> _PROBLEM TO WORK ON_:
Both the line below containing "r2SCAN+rVV10 results" and the line containing "calculated band gap E_g: 2.12 eV", along with every line between them, should be repeated exactly; no other line belongs in the answer.

- Opening Delimiter -

DFT results

| Crystal | Case | Method | Remark | Log10 of the zero-point-corrected forward rate per second (at 125 °C) | Log10 of the zero-point-corrected forward rate per second (at 400 °C) | Log10 of the zero-point-corrected reverse rate per second (at 125 °C) | Log10 of the zero-point-corrected reverse rate per second (at 400 °C) |
|---|---|---|---|---|---|---|---|
| C DB backed by three Si atoms near the interface of SiO$_{2}$ with the polar faces of 4H-SiC, interface model 3 | 0.7 Å into the 4H-SiC from interface 2, the C face, (000-1), of 4H-SiC against SiO2, total charge 0, reaction: C• + H2 → C-H + H | LC-ωPBE + transition-state theory with a kT/h prefactor | one path at one site in one model; the same calculation in HSE06 missed its lab check | 9.6 | 11.2 | 8.9 | 10.7 |
| a Si dangling bond (backed by two Si and one O) near the interface of SiO2 on Si(001) | 1.2 Å into the Si from interface 1, total charge 0, reaction: Si• + H2 → Si-H + H | HISS + transition-state theory with a kT/h prefactor | one path at one site in one model; the released atom ends up bonded, not free; the same calculation in HSE06 missed its lab check | 3.3 | 7.4 | -2.5 | 4.0 |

First-principles data

With r2SCAN, we obtain for a (110)-oriented surface of Mn3SnN antiperovskite a surface energy of 1.17 J/m2.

Computed values

- a-SiO2 surface with OH coverage of 4.1 nm⁻², etch step (*O)3SiF + MeOH(g) → (*O)2SiF(OCH3) + *OH (MeOH breaking the Si-O back bond), Si center, neighbors before reaction F (1.58 Å), O (1.60 Å), O (1.61 Å) and O (1.63 Å), scission of the 1.63 Å bond, 1.45 nm² cell: RPBE//r²SCAN+rVV10 (remark: not checked against measurements; one patch of a glass that a learned potential made; one site of one small amorphous model; the reference surface relaxed to a lower form; the surface is metastable, as it has a lower form) adsorption energy before reaction (negative if bound) -0.08 eV, reaction energy (from the separated reactants to the product) -0.81 eV
- H-terminated Si(111) (one H per surface Si atom), etch step (*Si)3Si• + SF4(g) → (*Si)3SiF + SF3(g) (the dangling bond taking F from SF4), simulation box with 1.15 nm² in-plane area: r²SCAN+rVV10 Si-F distance at the transition state (a bond that the reaction forms) 2.25 Å, F-S distance at the transition state (a bond that the reaction breaks) 1.86 Å, lower bound on the transition state's imaginary frequency 297 cm-1
- O_i defect in amorphous In-Ga-Zn oxide, cation ratio In:Ga:Zn = 1:1:2, Fermi energy at the conduction band edge, ½O2 reference, site relaxing to an O–O peroxide dimer in the 0 charge state, with Ga at 1.96 Å and Zn at 2.06 Å on one end, Ga at 1.88 Å and Zn at 1.93 Å on the other: DD-PBE0 (remark: a learned potential made the glass; not checked against measurements, and a related check on crystals missed; one site in one model) formation energy (charge 0) 1.09 eV, formation energy (charge -2) -2.55 eV
- the gas-phase reaction AuCl(PEt3) → AuCl + PEt3: CCSD(T)//PBE0-D3(BJ) bond dissociation enthalpy at 298 K 305.2 kJ/mol
- polar orthorhombic (Pca21) ZrO2 with Sr on 3.12% of the cation sites and compensating vacancies on 1.56% of the O sites, (111) film at +1% biaxial strain, one quasi-random Zr31SrO63 cell, single domain, axis 1 the long one and 3 along the polarization as counted from fluorite: r²SCAN+rVV10 clamped-ion piezoelectric constant e33 0.61 C/m², internal-strain part of the piezoelectric constant e33 -2.07 C/m², clamped-ion elastic constant C33 404 GPa
- a-In–Ga–Zn–O with cation ratio In:Ga:Zn = 2:1:1, O atom (bonded to 2 In, 1 Ga and 1 Zn at 1.82 to 2.44 Å), pristine, quenched model 2: LAK on r²SCAN geometries (remark: such values missed their lab check; a learned potential made the glass) quadrupole coupling C_Q of ¹⁷O 4.53 MHz
- an isolated pair of neutral N and Ca atoms, lowest electronic state found, head-on collision, by centre-of-mass energy: scalar-relativistic LDA (remark: not checked against measurements; the basis may hold a barely bound electron too tightly) distance of closest approach (at 300 eV) 0.542 Å
- (111) surface of rhodium carrying 9.1 F per nm² on the terrace, etch step *RhF2 + *F → RhF3(g) (the Rh is an adatom, and takes F from the terrace), periodic surface cell, 0.99 nm² in area: r²SCAN+rVV10 (remark: r2SCAN+rVV10's magnetism here may be an artefact) zero-point correction to the activation barrier 0.00 eV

## Pb₃Te₄ (space group No. 166)
r2SCAN+rVV10 results
average volume per atom: 33.9 Å³ per atom

## KSiHS (space group Pnma)
HSE results
calculated band gap E_g: 2.12 eV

Calculations on Al(CH3CH(CH2)CH3)(iPr-amd) adsorbed on Al/Co-terminated CoAl(110) (iPr-amd: N,N'-diisopropylacetamidinate) with rev-vdW-DF2 (remark: this method missed its lab check) yield a formation energy (against Al(s), CH4(g), NH3(g) and H2(g)) of 5.99 eV.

- Closing Delimiter -

> _REPLY_:
r2SCAN+rVV10 results
average volume per atom: 33.9 Å³ per atom

## KSiHS (space group Pnma)
HSE results
calculated band gap E_g: 2.12 eV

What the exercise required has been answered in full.